> [Task statement] Produce a copy of every line in the records that holds the string "mixed".
■ ■ ■ ■ ■
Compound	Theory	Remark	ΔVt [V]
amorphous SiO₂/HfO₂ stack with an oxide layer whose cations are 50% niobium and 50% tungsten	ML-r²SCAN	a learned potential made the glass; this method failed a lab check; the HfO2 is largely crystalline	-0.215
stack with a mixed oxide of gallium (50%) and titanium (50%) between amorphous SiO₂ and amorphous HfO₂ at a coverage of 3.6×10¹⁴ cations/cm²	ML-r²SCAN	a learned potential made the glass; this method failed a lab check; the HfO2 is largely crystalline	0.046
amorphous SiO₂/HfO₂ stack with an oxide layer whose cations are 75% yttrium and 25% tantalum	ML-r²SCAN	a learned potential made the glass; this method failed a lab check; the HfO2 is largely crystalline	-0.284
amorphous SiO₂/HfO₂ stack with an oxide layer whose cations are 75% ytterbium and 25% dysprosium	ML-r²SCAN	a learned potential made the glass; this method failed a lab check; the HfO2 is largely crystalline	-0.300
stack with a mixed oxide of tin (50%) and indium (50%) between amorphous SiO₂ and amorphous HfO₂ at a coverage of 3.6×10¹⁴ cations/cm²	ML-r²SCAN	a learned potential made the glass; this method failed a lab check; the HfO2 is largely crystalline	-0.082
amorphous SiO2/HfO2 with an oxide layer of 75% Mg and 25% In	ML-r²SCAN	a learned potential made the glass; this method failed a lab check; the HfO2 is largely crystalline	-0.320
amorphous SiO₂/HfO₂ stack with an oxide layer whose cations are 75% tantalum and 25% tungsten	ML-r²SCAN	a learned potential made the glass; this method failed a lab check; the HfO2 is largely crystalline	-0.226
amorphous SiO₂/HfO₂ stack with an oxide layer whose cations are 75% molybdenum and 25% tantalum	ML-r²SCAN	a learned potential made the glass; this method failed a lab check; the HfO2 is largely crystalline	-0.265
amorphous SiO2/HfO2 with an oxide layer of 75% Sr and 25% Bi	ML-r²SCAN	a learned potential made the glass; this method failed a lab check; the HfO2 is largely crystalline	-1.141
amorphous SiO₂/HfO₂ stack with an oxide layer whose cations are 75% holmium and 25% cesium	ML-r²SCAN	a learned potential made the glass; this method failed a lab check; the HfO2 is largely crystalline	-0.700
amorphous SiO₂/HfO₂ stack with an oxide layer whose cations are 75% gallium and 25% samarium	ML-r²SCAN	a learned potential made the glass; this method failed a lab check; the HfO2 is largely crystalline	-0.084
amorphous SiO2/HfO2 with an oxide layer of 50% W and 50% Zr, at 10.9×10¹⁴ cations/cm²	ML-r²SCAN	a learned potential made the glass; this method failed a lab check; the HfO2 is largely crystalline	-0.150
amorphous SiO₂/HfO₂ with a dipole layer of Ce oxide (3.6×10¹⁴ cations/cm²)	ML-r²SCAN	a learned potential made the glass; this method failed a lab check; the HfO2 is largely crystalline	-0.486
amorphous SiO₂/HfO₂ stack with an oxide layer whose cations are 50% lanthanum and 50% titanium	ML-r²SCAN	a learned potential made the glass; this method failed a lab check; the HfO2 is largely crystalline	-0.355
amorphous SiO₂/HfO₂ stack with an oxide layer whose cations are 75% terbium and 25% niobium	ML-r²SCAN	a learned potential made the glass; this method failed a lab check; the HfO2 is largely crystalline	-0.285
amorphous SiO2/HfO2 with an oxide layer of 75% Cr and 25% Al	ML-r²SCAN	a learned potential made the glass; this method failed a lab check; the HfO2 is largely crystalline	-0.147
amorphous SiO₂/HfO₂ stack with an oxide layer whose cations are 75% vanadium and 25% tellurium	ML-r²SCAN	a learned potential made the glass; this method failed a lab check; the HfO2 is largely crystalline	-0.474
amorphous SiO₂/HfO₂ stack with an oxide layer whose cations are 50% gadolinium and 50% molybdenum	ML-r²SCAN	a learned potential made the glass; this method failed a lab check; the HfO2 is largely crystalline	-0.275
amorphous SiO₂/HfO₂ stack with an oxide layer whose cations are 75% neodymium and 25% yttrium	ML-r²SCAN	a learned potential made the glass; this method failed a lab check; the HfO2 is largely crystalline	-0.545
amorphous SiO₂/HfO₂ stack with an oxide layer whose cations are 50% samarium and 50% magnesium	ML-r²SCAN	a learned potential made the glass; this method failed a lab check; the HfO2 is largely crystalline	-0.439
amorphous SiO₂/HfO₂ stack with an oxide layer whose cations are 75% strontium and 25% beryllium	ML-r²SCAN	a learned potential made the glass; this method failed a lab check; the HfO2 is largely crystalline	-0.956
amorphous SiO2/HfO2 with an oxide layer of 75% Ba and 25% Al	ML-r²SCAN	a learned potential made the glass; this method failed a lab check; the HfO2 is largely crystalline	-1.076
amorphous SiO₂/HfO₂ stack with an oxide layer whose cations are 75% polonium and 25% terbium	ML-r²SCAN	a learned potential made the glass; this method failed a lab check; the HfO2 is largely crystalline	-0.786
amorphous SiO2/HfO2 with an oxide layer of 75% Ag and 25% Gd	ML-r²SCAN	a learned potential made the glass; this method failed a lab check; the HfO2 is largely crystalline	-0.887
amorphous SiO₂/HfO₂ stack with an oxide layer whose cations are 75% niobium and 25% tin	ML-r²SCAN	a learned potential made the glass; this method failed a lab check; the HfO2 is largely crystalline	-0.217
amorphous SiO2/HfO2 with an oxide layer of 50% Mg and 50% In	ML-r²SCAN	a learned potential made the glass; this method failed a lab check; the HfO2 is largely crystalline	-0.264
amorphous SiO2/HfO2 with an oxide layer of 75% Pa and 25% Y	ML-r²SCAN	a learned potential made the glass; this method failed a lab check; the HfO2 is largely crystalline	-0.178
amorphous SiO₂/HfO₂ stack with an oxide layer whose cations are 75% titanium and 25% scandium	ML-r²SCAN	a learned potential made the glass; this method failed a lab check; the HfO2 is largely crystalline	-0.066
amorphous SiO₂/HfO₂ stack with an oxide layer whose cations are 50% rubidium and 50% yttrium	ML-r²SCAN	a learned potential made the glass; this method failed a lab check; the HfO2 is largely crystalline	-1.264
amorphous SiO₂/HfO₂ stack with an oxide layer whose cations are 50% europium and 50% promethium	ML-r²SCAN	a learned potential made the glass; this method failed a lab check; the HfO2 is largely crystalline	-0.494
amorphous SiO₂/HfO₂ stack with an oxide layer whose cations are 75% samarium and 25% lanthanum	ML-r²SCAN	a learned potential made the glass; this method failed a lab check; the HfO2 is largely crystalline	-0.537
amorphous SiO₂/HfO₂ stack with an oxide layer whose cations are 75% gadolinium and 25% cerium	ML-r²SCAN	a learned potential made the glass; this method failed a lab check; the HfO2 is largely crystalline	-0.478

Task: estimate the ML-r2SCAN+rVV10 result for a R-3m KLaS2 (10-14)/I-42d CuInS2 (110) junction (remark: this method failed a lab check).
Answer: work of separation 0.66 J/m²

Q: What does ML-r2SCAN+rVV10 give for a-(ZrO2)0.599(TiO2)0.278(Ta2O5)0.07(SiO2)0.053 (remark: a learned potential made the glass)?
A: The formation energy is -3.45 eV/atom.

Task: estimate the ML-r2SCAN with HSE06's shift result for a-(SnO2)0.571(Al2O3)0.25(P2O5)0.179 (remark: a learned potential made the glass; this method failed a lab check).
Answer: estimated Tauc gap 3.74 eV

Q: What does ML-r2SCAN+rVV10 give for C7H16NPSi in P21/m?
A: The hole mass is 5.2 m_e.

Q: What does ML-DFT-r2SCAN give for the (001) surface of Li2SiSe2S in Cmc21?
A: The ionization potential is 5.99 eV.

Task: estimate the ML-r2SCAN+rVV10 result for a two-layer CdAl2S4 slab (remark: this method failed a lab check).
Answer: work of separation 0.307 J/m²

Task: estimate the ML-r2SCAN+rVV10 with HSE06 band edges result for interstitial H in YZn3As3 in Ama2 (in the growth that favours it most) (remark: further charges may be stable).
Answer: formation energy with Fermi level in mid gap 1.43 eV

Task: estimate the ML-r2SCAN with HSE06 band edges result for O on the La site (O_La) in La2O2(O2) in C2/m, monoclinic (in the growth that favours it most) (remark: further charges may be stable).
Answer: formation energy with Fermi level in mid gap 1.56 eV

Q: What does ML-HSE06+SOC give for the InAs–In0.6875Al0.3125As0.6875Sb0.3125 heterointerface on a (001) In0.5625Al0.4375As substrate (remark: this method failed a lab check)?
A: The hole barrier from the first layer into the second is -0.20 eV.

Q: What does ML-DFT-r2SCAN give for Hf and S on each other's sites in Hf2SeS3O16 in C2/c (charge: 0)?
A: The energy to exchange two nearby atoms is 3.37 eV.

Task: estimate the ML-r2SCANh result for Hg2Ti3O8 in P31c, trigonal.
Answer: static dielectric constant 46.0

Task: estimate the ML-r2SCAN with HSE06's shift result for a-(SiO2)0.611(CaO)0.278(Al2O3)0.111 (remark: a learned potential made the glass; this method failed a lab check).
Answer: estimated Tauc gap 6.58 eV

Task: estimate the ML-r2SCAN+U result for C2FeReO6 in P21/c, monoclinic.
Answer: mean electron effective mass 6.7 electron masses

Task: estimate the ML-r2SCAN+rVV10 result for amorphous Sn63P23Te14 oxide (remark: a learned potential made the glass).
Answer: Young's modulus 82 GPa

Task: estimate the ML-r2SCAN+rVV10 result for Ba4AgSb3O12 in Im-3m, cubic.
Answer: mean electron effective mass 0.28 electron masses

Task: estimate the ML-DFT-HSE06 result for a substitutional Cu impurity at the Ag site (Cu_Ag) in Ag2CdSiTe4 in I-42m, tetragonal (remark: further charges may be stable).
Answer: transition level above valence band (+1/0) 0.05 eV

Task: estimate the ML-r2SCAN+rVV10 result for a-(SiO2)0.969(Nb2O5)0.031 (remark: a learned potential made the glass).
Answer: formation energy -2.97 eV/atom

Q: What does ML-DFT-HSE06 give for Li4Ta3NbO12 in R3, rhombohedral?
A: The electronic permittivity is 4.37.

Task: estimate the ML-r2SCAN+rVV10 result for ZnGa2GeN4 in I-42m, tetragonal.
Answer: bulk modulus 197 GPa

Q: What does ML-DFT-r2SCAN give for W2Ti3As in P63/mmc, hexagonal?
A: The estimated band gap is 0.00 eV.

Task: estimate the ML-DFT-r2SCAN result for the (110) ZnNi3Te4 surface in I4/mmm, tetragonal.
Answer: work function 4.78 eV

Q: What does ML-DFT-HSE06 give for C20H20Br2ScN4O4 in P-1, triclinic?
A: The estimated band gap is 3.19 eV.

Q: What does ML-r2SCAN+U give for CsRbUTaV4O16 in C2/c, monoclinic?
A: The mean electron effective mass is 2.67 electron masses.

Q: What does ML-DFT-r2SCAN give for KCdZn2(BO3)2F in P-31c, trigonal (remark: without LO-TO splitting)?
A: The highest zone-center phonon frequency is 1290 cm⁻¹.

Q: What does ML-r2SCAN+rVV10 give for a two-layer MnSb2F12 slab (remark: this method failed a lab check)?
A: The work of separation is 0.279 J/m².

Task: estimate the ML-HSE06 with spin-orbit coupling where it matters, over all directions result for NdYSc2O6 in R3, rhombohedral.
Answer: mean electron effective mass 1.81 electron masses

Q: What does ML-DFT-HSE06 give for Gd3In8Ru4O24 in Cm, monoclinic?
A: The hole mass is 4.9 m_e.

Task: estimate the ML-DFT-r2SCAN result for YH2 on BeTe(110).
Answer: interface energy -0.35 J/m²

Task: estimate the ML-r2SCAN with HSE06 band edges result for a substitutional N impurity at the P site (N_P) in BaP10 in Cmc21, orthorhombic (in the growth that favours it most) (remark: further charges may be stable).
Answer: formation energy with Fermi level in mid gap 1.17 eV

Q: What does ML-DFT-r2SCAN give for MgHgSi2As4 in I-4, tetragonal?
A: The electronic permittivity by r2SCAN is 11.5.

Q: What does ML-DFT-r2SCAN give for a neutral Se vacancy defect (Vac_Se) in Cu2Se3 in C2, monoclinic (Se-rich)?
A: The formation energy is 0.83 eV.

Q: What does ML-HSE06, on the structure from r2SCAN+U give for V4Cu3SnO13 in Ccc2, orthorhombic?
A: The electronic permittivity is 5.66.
■ ■ ■ ■ ■
> [Solution for this problem]
stack with a mixed oxide of gallium (50%) and titanium (50%) between amorphous SiO₂ and amorphous HfO₂ at a coverage of 3.6×10¹⁴ cations/cm²	ML-r²SCAN	a learned potential made the glass; this method failed a lab check; the HfO2 is largely crystalline	0.046
stack with a mixed oxide of tin (50%) and indium (50%) between amorphous SiO₂ and amorphous HfO₂ at a coverage of 3.6×10¹⁴ cations/cm²	ML-r²SCAN	a learned potential made the glass; this method failed a lab check; the HfO2 is largely crystalline	-0.082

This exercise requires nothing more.